→ **WHAT TO PRODUCE**
Go to the line containing "Rh 22.781 5.245 5.197" in the records below. Repeat it and the lines after it exactly, all the way to the end.

[Dataset records]
------------------------------------

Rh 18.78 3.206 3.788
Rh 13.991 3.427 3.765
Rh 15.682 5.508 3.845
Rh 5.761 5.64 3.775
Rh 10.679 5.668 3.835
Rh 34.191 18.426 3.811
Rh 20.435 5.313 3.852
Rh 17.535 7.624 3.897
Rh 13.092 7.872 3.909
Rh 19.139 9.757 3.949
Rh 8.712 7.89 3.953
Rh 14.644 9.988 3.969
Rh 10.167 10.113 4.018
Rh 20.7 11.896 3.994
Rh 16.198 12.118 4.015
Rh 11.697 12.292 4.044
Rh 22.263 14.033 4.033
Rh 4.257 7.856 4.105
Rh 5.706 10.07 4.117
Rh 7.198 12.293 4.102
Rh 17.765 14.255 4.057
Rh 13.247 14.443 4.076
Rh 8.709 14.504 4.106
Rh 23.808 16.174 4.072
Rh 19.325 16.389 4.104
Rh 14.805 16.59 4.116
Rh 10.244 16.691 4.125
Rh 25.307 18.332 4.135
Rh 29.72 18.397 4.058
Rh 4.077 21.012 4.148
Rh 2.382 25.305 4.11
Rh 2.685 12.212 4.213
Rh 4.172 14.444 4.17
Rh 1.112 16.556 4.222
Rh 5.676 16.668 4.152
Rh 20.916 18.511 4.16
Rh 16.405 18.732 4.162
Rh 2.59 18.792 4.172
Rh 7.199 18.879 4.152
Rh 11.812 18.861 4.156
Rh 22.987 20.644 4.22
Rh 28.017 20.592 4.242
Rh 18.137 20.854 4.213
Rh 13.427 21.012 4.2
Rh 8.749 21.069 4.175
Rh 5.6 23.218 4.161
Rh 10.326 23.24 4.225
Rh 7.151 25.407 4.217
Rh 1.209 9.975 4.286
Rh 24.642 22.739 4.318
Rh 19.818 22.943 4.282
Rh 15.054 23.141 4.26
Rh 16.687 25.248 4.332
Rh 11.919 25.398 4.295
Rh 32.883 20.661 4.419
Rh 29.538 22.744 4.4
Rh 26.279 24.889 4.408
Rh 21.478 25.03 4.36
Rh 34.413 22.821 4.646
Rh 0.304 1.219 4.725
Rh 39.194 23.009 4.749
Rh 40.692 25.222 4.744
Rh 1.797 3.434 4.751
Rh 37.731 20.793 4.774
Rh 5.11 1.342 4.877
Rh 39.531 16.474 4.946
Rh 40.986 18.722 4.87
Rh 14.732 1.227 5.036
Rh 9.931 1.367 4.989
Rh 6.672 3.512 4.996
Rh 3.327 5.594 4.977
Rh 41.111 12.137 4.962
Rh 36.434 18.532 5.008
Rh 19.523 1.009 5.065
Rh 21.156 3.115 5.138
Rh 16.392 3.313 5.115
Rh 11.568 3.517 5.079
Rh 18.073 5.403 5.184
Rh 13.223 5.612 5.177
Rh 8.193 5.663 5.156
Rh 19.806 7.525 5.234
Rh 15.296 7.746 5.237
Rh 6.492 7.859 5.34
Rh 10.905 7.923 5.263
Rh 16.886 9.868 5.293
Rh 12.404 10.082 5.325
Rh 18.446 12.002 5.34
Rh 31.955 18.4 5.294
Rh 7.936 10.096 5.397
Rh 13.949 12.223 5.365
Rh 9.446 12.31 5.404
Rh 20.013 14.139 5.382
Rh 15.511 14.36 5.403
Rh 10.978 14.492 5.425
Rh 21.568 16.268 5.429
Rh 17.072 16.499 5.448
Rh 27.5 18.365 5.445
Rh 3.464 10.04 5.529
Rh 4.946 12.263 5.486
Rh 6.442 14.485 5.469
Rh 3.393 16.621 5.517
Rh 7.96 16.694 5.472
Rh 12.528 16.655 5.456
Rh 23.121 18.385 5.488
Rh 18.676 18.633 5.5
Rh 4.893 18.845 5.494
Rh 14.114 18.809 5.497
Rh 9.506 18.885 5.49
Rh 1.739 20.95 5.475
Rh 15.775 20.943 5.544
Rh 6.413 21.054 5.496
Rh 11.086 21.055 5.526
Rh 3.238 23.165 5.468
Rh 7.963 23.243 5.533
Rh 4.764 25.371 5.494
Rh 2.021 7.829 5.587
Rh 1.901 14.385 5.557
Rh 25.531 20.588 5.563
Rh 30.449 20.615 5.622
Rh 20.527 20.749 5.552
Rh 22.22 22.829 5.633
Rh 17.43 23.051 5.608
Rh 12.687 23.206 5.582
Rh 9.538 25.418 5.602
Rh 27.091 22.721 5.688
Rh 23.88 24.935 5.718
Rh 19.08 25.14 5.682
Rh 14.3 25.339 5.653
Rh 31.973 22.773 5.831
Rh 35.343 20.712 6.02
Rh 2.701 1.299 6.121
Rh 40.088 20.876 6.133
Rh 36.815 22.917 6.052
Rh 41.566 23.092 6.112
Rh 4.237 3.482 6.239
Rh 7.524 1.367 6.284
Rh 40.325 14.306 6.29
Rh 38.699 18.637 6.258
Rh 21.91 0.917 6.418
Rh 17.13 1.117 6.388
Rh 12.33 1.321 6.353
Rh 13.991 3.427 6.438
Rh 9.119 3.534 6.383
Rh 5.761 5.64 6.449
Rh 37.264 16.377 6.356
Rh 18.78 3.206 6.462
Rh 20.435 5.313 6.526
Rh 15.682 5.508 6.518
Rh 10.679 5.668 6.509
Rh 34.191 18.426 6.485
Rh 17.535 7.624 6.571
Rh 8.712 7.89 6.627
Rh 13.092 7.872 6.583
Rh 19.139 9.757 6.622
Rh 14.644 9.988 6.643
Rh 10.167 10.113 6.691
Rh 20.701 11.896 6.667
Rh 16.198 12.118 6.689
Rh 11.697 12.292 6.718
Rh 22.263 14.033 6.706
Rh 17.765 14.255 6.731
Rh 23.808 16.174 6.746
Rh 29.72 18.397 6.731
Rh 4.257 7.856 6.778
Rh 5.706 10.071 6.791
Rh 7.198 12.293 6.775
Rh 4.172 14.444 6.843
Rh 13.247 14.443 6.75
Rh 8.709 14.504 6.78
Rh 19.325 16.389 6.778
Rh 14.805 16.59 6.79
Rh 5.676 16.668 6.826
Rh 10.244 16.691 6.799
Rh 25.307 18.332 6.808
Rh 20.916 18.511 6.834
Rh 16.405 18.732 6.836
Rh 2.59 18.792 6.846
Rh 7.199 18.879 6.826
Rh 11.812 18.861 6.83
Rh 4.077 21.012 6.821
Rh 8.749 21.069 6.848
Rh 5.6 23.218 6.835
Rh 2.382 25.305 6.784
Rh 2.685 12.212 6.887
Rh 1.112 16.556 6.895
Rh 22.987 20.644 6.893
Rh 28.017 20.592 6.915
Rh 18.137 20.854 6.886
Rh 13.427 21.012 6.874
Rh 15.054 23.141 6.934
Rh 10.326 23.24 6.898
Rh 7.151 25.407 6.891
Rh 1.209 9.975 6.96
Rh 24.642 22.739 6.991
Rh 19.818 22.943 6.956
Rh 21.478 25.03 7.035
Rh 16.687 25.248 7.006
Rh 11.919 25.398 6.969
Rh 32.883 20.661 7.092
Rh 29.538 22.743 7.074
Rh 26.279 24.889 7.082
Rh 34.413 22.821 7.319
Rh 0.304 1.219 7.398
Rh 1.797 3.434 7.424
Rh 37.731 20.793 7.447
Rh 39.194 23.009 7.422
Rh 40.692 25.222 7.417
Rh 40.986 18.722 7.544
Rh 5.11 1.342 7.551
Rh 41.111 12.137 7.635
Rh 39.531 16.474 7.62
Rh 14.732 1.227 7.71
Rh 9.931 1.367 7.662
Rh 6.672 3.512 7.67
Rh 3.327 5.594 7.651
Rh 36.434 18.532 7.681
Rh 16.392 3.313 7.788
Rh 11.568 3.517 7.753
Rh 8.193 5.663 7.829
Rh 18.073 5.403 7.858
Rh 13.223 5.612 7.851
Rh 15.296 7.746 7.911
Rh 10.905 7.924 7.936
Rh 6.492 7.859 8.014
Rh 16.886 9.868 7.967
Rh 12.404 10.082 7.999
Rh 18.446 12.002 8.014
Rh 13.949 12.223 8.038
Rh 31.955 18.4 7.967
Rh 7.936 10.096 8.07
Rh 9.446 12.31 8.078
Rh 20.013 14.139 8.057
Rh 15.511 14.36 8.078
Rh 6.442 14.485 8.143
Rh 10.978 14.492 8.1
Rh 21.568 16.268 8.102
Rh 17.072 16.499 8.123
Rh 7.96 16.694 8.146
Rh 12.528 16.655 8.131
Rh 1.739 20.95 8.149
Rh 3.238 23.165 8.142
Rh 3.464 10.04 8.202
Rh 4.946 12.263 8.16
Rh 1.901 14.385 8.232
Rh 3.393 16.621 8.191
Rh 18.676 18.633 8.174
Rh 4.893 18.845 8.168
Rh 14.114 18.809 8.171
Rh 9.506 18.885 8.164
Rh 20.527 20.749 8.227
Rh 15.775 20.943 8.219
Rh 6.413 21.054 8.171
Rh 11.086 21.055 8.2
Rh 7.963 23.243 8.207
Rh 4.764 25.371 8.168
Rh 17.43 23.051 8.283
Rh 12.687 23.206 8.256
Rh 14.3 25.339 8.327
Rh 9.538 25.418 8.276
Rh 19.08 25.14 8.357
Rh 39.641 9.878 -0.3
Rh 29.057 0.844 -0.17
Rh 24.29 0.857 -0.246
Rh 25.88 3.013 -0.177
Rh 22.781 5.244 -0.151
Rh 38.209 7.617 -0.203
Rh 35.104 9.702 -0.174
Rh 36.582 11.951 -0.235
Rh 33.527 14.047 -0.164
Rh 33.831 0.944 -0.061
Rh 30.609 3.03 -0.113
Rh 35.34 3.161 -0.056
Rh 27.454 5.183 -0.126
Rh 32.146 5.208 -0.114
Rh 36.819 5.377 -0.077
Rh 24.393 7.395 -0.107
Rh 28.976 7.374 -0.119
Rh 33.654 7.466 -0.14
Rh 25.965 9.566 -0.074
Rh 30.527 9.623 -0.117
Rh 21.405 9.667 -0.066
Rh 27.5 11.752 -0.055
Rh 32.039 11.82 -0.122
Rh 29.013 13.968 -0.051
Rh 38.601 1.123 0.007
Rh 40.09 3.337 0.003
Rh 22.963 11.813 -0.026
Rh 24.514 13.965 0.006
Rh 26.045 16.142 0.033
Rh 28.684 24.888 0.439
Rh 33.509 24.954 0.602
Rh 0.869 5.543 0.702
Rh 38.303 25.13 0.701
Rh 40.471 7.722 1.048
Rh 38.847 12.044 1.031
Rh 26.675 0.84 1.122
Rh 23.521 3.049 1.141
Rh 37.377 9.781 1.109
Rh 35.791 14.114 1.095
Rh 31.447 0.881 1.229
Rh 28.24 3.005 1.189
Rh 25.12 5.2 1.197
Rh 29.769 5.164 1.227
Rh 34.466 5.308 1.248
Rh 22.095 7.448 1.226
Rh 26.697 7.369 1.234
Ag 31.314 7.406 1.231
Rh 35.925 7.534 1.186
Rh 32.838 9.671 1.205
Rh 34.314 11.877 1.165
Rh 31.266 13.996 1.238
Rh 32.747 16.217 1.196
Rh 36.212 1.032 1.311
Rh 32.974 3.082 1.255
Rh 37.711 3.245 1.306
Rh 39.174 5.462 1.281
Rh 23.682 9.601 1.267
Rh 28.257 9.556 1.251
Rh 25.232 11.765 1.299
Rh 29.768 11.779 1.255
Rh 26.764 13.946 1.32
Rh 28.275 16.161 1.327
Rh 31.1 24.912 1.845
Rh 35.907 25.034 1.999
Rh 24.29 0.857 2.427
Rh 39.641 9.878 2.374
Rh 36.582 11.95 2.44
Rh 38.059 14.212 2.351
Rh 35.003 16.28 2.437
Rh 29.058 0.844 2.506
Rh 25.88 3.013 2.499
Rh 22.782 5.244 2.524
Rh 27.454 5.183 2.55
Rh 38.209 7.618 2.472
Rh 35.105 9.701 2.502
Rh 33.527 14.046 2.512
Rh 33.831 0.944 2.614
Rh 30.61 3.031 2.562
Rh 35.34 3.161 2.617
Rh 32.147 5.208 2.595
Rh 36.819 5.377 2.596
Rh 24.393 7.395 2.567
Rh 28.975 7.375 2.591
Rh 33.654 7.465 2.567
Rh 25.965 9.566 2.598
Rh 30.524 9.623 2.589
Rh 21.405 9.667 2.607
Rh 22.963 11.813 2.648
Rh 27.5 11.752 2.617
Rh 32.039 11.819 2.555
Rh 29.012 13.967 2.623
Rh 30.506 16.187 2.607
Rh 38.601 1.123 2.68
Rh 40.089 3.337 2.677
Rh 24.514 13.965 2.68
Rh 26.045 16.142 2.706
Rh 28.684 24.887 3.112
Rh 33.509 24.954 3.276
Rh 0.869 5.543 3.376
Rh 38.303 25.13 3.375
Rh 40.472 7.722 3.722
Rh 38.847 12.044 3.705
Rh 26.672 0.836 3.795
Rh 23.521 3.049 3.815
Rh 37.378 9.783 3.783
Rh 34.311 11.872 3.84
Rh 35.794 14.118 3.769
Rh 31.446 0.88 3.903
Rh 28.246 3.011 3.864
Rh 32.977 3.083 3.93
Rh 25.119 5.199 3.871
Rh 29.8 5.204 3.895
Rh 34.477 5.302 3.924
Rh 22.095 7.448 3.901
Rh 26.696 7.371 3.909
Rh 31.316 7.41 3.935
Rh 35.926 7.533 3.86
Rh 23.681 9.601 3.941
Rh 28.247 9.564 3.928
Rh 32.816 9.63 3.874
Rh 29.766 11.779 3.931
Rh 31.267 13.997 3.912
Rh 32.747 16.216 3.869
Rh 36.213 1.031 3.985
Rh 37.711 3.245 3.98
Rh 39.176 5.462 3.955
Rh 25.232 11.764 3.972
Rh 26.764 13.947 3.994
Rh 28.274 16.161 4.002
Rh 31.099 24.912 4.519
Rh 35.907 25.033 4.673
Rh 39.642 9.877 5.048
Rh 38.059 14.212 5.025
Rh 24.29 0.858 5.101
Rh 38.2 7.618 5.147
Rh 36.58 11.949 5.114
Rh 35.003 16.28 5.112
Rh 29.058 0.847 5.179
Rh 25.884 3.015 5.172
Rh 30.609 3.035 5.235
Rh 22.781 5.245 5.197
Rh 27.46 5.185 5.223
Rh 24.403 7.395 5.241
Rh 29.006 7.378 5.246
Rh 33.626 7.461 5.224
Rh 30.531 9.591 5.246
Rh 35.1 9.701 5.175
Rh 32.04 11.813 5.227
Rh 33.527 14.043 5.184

------------------------------------

→ **SOLVED PROBLEM**
Rh 22.781 5.245 5.197
Rh 27.46 5.185 5.223
Rh 24.403 7.395 5.241
Rh 29.006 7.378 5.246
Rh 33.626 7.461 5.224
Rh 30.531 9.591 5.246
Rh 35.1 9.701 5.175
Rh 32.04 11.813 5.227
Rh 33.527 14.043 5.184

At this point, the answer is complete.